■ What you are asked to do ■
Return all entries below exactly. Skip nothing.

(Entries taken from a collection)
Simulation summary

* BaZn2P2 (I4/mmm): r2SCAN shifted to the HSE06 gap calculated offset of the absorption onset above the band gap 0.49 eV, direct absorption edge (α = 10 μm⁻¹) 2.64 eV, optical absorption coefficient for vertical transitions at a wavelength of 589 nm 3.2 per μm, ideal solar cell efficiency η (thickness L = 0.5 μm, direct absorption) 11.3 %
* NdSmBr3 (C2/m): r2SCAN+rVV10 shifted to the HSE06 gap (remark: 4f levels left out) calculated offset of the absorption onset above the band gap 0.13 eV, direct absorption edge (α = 10 μm⁻¹) 1.32 eV, optical absorption coefficient for vertical transitions at a wavelength of 589 nm 20 per μm, ideal solar cell efficiency η (thickness L = 0.5 μm, direct absorption) 27.8 %
* AgGaSnSe4 (I-4): r2SCAN+rVV10 shifted to the HSE06 gap calculated offset of the absorption onset above the band gap 0.03 eV, direct absorption edge (α = 10 μm⁻¹) 2.64 eV, optical absorption coefficient for vertical transitions at a wavelength of 589 nm 3.2 per μm, ideal solar cell efficiency η (thickness L = 0.5 μm, direct absorption) 24.6 %
* chalcopyrite CdSiAs2 (I-42d): r2SCAN shifted to the HSE06 gap calculated offset of the absorption onset above the band gap 0.26 eV, direct absorption edge (α = 10 μm⁻¹) 2.48 eV, optical absorption coefficient for vertical transitions at a wavelength of 589 nm 3.7 per μm, ideal solar cell efficiency η (thickness L = 0.5 μm, direct absorption) 25.8 %
* hexagonal PuH3 (P63/mmc): r2SCAN shifted to the HSE06 gap calculated offset of the absorption onset above the band gap 0.00 eV, direct absorption edge (α = 10 μm⁻¹) 1.18 eV, optical absorption coefficient for vertical transitions at a wavelength of 589 nm 15 per μm, ideal solar cell efficiency η (thickness L = 0.5 μm, direct absorption) 32.3 %
* Na2SrIrO4 (I-4m2): r2SCAN shifted to the HSE06 gap calculated offset of the absorption onset above the band gap 0.08 eV, direct absorption edge (α = 10 μm⁻¹) 2.93 eV, optical absorption coefficient for vertical transitions at a wavelength of 589 nm 0.00 per μm, ideal solar cell efficiency η (thickness L = 0.5 μm, direct absorption) 9.9 %
* MgTa2S4 (Imm2): r2SCAN shifted to the HSE06 gap calculated offset of the absorption onset above the band gap 1.29 eV, direct absorption edge (α = 10 μm⁻¹) 1.95 eV, optical absorption coefficient for vertical transitions at a wavelength of 589 nm 32 per μm, ideal solar cell efficiency η (thickness L = 0.5 μm, direct absorption) 4.6 %
* HgGeTeO6 (P312): r2SCAN shifted to the HSE06 gap calculated offset of the absorption onset above the band gap 1.10 eV, direct absorption edge (α = 10 μm⁻¹) 4.33 eV, optical absorption coefficient for vertical transitions at a wavelength of 589 nm 0.00 per μm, ideal solar cell efficiency η (thickness L = 0.5 μm, direct absorption) 1.2 %
* Au2O3 (Fdd2): r2SCAN shifted to the HSE06 gap calculated offset of the absorption onset above the band gap 0.31 eV, direct absorption edge (α = 10 μm⁻¹) 3.28 eV, optical absorption coefficient for vertical transitions at a wavelength of 589 nm 0.00 per μm, ideal solar cell efficiency η (thickness L = 0.5 μm, direct absorption) 5.6 %
* In4AtBr3 (Cmmm): r2SCAN+rVV10 shifted to the HSE06 gap calculated offset of the absorption onset above the band gap 0.19 eV, direct absorption edge (α = 10 μm⁻¹) 2.41 eV, optical absorption coefficient for vertical transitions at a wavelength of 589 nm 6.2 per μm, ideal solar cell efficiency η (thickness L = 0.5 μm, direct absorption) 28.1 %
* Ba2MnNbO6 (C2/c): r2SCAN+U shifted to the HSE06 gap calculated offset of the absorption onset above the band gap 0.14 eV, direct absorption edge (α = 10 μm⁻¹) 3.14 eV, optical absorption coefficient for vertical transitions at a wavelength of 589 nm 0.00 per μm, ideal solar cell efficiency η (thickness L = 0.5 μm, direct absorption) 7.1 %
* Rb3Ac3PuS8 (R-3m): r2SCAN+rVV10 shifted to the HSE06 gap calculated offset of the absorption onset above the band gap 0.17 eV, direct absorption edge (α = 10 μm⁻¹) 4.09 eV, optical absorption coefficient for vertical transitions at a wavelength of 589 nm 0.073 per μm, ideal solar cell efficiency η (thickness L = 0.5 μm, direct absorption) 15.5 %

■ Written response ■
Simulation summary

* BaZn2P2 (I4/mmm): r2SCAN shifted to the HSE06 gap calculated offset of the absorption onset above the band gap 0.49 eV, direct absorption edge (α = 10 μm⁻¹) 2.64 eV, optical absorption coefficient for vertical transitions at a wavelength of 589 nm 3.2 per μm, ideal solar cell efficiency η (thickness L = 0.5 μm, direct absorption) 11.3 %
* NdSmBr3 (C2/m): r2SCAN+rVV10 shifted to the HSE06 gap (remark: 4f levels left out) calculated offset of the absorption onset above the band gap 0.13 eV, direct absorption edge (α = 10 μm⁻¹) 1.32 eV, optical absorption coefficient for vertical transitions at a wavelength of 589 nm 20 per μm, ideal solar cell efficiency η (thickness L = 0.5 μm, direct absorption) 27.8 %
* AgGaSnSe4 (I-4): r2SCAN+rVV10 shifted to the HSE06 gap calculated offset of the absorption onset above the band gap 0.03 eV, direct absorption edge (α = 10 μm⁻¹) 2.64 eV, optical absorption coefficient for vertical transitions at a wavelength of 589 nm 3.2 per μm, ideal solar cell efficiency η (thickness L = 0.5 μm, direct absorption) 24.6 %
* chalcopyrite CdSiAs2 (I-42d): r2SCAN shifted to the HSE06 gap calculated offset of the absorption onset above the band gap 0.26 eV, direct absorption edge (α = 10 μm⁻¹) 2.48 eV, optical absorption coefficient for vertical transitions at a wavelength of 589 nm 3.7 per μm, ideal solar cell efficiency η (thickness L = 0.5 μm, direct absorption) 25.8 %
* hexagonal PuH3 (P63/mmc): r2SCAN shifted to the HSE06 gap calculated offset of the absorption onset above the band gap 0.00 eV, direct absorption edge (α = 10 μm⁻¹) 1.18 eV, optical absorption coefficient for vertical transitions at a wavelength of 589 nm 15 per μm, ideal solar cell efficiency η (thickness L = 0.5 μm, direct absorption) 32.3 %
* Na2SrIrO4 (I-4m2): r2SCAN shifted to the HSE06 gap calculated offset of the absorption onset above the band gap 0.08 eV, direct absorption edge (α = 10 μm⁻¹) 2.93 eV, optical absorption coefficient for vertical transitions at a wavelength of 589 nm 0.00 per μm, ideal solar cell efficiency η (thickness L = 0.5 μm, direct absorption) 9.9 %
* MgTa2S4 (Imm2): r2SCAN shifted to the HSE06 gap calculated offset of the absorption onset above the band gap 1.29 eV, direct absorption edge (α = 10 μm⁻¹) 1.95 eV, optical absorption coefficient for vertical transitions at a wavelength of 589 nm 32 per μm, ideal solar cell efficiency η (thickness L = 0.5 μm, direct absorption) 4.6 %
* HgGeTeO6 (P312): r2SCAN shifted to the HSE06 gap calculated offset of the absorption onset above the band gap 1.10 eV, direct absorption edge (α = 10 μm⁻¹) 4.33 eV, optical absorption coefficient for vertical transitions at a wavelength of 589 nm 0.00 per μm, ideal solar cell efficiency η (thickness L = 0.5 μm, direct absorption) 1.2 %
* Au2O3 (Fdd2): r2SCAN shifted to the HSE06 gap calculated offset of the absorption onset above the band gap 0.31 eV, direct absorption edge (α = 10 μm⁻¹) 3.28 eV, optical absorption coefficient for vertical transitions at a wavelength of 589 nm 0.00 per μm, ideal solar cell efficiency η (thickness L = 0.5 μm, direct absorption) 5.6 %
* In4AtBr3 (Cmmm): r2SCAN+rVV10 shifted to the HSE06 gap calculated offset of the absorption onset above the band gap 0.19 eV, direct absorption edge (α = 10 μm⁻¹) 2.41 eV, optical absorption coefficient for vertical transitions at a wavelength of 589 nm 6.2 per μm, ideal solar cell efficiency η (thickness L = 0.5 μm, direct absorption) 28.1 %
* Ba2MnNbO6 (C2/c): r2SCAN+U shifted to the HSE06 gap calculated offset of the absorption onset above the band gap 0.14 eV, direct absorption edge (α = 10 μm⁻¹) 3.14 eV, optical absorption coefficient for vertical transitions at a wavelength of 589 nm 0.00 per μm, ideal solar cell efficiency η (thickness L = 0.5 μm, direct absorption) 7.1 %
* Rb3Ac3PuS8 (R-3m): r2SCAN+rVV10 shifted to the HSE06 gap calculated offset of the absorption onset above the band gap 0.17 eV, direct absorption edge (α = 10 μm⁻¹) 4.09 eV, optical absorption coefficient for vertical transitions at a wavelength of 589 nm 0.073 per μm, ideal solar cell efficiency η (thickness L = 0.5 μm, direct absorption) 15.5 %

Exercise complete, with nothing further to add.